YOUR OBJECTIVE:
Reproduce every record below exactly as it appears.

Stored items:
## β-gallium(III) oxide, Ga_i center, μ_tot(q = +3) = 0 μB, μ_tot(q = +2) = 1 μB
HSE06 results
remark: one charge is never the lowest (negative U); such energies were too low in their lab check
vertical absorption energy for exciting an electron from the defect at charge +2 to the conduction band: 2.14 eV

## monoclinic hafnia, Pb_Hf center, μ_tot(q = +1) = 1 μB, μ_tot(q = 0) = 0 μB
HISS results
remark: the host also self-traps holes; such values missed their lab check
vertical excitation energy from the VBM to the defect level, initial charge state +1: 2.13 eV

## β-Si3N4 (P63/m), Re on Si's site, net spin 2 μB at charge -5 and 1 μB at charge -6
HSE06 results
remark: an unsure charge correction; such energies were too low in their lab check
vertical absorption energy for exciting an electron from the defect at charge -6 to the conduction band: 0.97 eV
vertical transition energy for radiative hole capture, initial charge state -6: 4.79 eV

## monoclinic zirconium dioxide, Ca_Zr center, μ_tot(q = 0) = 0 μB, μ_tot(q = -1) = 1 μB
DD-r²SCAN results
remark: one charge is never the lowest (negative U); the host also self-traps holes; such values missed their lab check
vertical excitation energy from the VBM to the defect level, initial charge state 0: 5.87 eV

## 4H-SiC (P63mc), Cl on C's site next to a vacancy of C, on the hexagonal site of C and the hexagonal site of C, net spin 1 μB at charge 0 and 0 μB at charge -1
HISS results
remark: such values missed their lab check
vertical absorption energy for exciting an electron from the defect at charge -1 to the conduction band: 1.09 eV
vertical transition energy for radiative hole capture, initial charge state -1: 2.59 eV

## wurtzite aluminum nitride, Ge_Al center, μ_tot(q = 0) = 1 μB, μ_tot(q = -1) = 0 μB
HSE06 results
remark: one charge is never the lowest (negative U); such energies were too low in their lab check
vertical absorption energy for exciting an electron from the defect at charge -1 to the conduction band: 2.70 eV
vertical transition energy for radiative hole capture, initial charge state -1: 2.89 eV

## ordered Hf0.5Zr0.5O2 (Pc), W_Hf center, μ_tot(q = -2) = 2 μB, μ_tot(q = -3) = 1 μB
r2SCAN results
remark: one charge is never the lowest (negative U); such energies were too low in their lab check
vertical absorption energy for exciting an electron from the defect at charge -3 to the conduction band: 1.48 eV

## wurtzite GaN (P63mc), In on Ga's site next to a vacancy of N, net spin 0 μB at charge +1 and 1 μB at charge 0
DD-r²SCAN results
remark: such values missed their lab check
vertical absorption energy for exciting an electron from the defect at charge 0 to the conduction band: 1.16 eV
vertical transition energy for radiative hole capture, initial charge state 0: 2.53 eV

## cubic indium(III) oxide, H_i–V_O center, μ_tot(q = +2) = 1 μB, μ_tot(q = +1) = 0 μB, q = +1 in a metastable atomic configuration
HISS results
remark: one charge is never the lowest (negative U); the pair isn't bound at some charges; such values missed their lab check
vertical absorption energy for exciting an electron from the defect at charge +1 to the conduction band: 1.26 eV

## low quartz (silicon dioxide), Re_Si center, μ_tot(q = -1) = 4 μB, μ_tot(q = -2) = 3 μB, q = -1 in a metastable atomic configuration
HSE06 results
remark: a lower electronic state was found; such energies were too low in their lab check
vertical absorption energy for exciting an electron from the defect at charge -2 to the conduction band: 4.72 eV
vertical transition energy for radiative hole capture, initial charge state -2: 3.11 eV

## silicon-I, V_Si–Se_Si center, μ_tot(q = 0) = 2 μB, μ_tot(q = -1) = 1 μB
HSE06 results
remark: the spin is unsure; such energies were too low in their lab check
vertical absorption energy for exciting an electron from the defect at charge -1 to the conduction band: 0.31 eV
vertical transition energy for radiative hole capture, initial charge state -1: 0.82 eV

EXERCISE ANSWER:
## β-gallium(III) oxide, Ga_i center, μ_tot(q = +3) = 0 μB, μ_tot(q = +2) = 1 μB
HSE06 results
remark: one charge is never the lowest (negative U); such energies were too low in their lab check
vertical absorption energy for exciting an electron from the defect at charge +2 to the conduction band: 2.14 eV

## monoclinic hafnia, Pb_Hf center, μ_tot(q = +1) = 1 μB, μ_tot(q = 0) = 0 μB
HISS results
remark: the host also self-traps holes; such values missed their lab check
vertical excitation energy from the VBM to the defect level, initial charge state +1: 2.13 eV

## β-Si3N4 (P63/m), Re on Si's site, net spin 2 μB at charge -5 and 1 μB at charge -6
HSE06 results
remark: an unsure charge correction; such energies were too low in their lab check
vertical absorption energy for exciting an electron from the defect at charge -6 to the conduction band: 0.97 eV
vertical transition energy for radiative hole capture, initial charge state -6: 4.79 eV

## monoclinic zirconium dioxide, Ca_Zr center, μ_tot(q = 0) = 0 μB, μ_tot(q = -1) = 1 μB
DD-r²SCAN results
remark: one charge is never the lowest (negative U); the host also self-traps holes; such values missed their lab check
vertical excitation energy from the VBM to the defect level, initial charge state 0: 5.87 eV

## 4H-SiC (P63mc), Cl on C's site next to a vacancy of C, on the hexagonal site of C and the hexagonal site of C, net spin 1 μB at charge 0 and 0 μB at charge -1
HISS results
remark: such values missed their lab check
vertical absorption energy for exciting an electron from the defect at charge -1 to the conduction band: 1.09 eV
vertical transition energy for radiative hole capture, initial charge state -1: 2.59 eV

## wurtzite aluminum nitride, Ge_Al center, μ_tot(q = 0) = 1 μB, μ_tot(q = -1) = 0 μB
HSE06 results
remark: one charge is never the lowest (negative U); such energies were too low in their lab check
vertical absorption energy for exciting an electron from the defect at charge -1 to the conduction band: 2.70 eV
vertical transition energy for radiative hole capture, initial charge state -1: 2.89 eV

## ordered Hf0.5Zr0.5O2 (Pc), W_Hf center, μ_tot(q = -2) = 2 μB, μ_tot(q = -3) = 1 μB
r2SCAN results
remark: one charge is never the lowest (negative U); such energies were too low in their lab check
vertical absorption energy for exciting an electron from the defect at charge -3 to the conduction band: 1.48 eV

## wurtzite GaN (P63mc), In on Ga's site next to a vacancy of N, net spin 0 μB at charge +1 and 1 μB at charge 0
DD-r²SCAN results
remark: such values missed their lab check
vertical absorption energy for exciting an electron from the defect at charge 0 to the conduction band: 1.16 eV
vertical transition energy for radiative hole capture, initial charge state 0: 2.53 eV

## cubic indium(III) oxide, H_i–V_O center, μ_tot(q = +2) = 1 μB, μ_tot(q = +1) = 0 μB, q = +1 in a metastable atomic configuration
HISS results
remark: one charge is never the lowest (negative U); the pair isn't bound at some charges; such values missed their lab check
vertical absorption energy for exciting an electron from the defect at charge +1 to the conduction band: 1.26 eV

## low quartz (silicon dioxide), Re_Si center, μ_tot(q = -1) = 4 μB, μ_tot(q = -2) = 3 μB, q = -1 in a metastable atomic configuration
HSE06 results
remark: a lower electronic state was found; such energies were too low in their lab check
vertical absorption energy for exciting an electron from the defect at charge -2 to the conduction band: 4.72 eV
vertical transition energy for radiative hole capture, initial charge state -2: 3.11 eV

## silicon-I, V_Si–Se_Si center, μ_tot(q = 0) = 2 μB, μ_tot(q = -1) = 1 μB
HSE06 results
remark: the spin is unsure; such energies were too low in their lab check
vertical absorption energy for exciting an electron from the defect at charge -1 to the conduction band: 0.31 eV
vertical transition energy for radiative hole capture, initial charge state -1: 0.82 eV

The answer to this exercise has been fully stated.